**Exercise:** Everything from the line with "C 0 1.773 25.831" to the end of the data below must be returned exactly as it is, and nothing besides.

(Supplied information Opens)

Relaxed surfaces of Si8C8Mg (P-6m2)

Miller indices refer to the conventional cell with roughly a = 3.1 Å, c = 44.1 Å. A slab's termination, or an adsorbate's site, needn't be the most stable one. Unless it was free, the lattice is the bulk crystal's, which may come from another functional.

A (0001) slab (32 C, 4 Mg and 32 Si atoms), relaxed in PBEsol with the first 56 atoms held:
68
Lattice="3.0714 0 0 0 5.3199 0 0 0 58.4448" pbc="T T F"
Si 0 1.773 11.833
Si 1.536 4.433 11.833
C 1.536 0.887 12.53
C 0 3.547 12.53
Mg 0 0 14.115
Mg 1.536 2.66 14.115
C 0 1.773 15.707
C 1.536 4.433 15.707
Si 1.536 0.887 16.388
Si 0 3.547 16.388
C 1.536 0.887 18.273
C 0 3.547 18.273
Si 0 0 18.908
Si 1.536 2.66 18.908
C 0 0 20.799
C 1.536 2.66 20.799
Si 1.536 0.887 21.428
Si 0 3.547 21.428
C 1.536 0.887 23.314
C 0 3.547 23.314
Si 0 1.773 23.945
Si 1.536 4.433 23.945
C 0 1.773 25.831
C 1.536 4.433 25.831
Si 0 0 26.462
Si 1.536 2.66 26.462
C 0 0 28.349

(Supplied information Closes)

**Solved exercise:**
C 0 1.773 25.831
C 1.536 4.433 25.831
Si 0 0 26.462
Si 1.536 2.66 26.462
C 0 0 28.349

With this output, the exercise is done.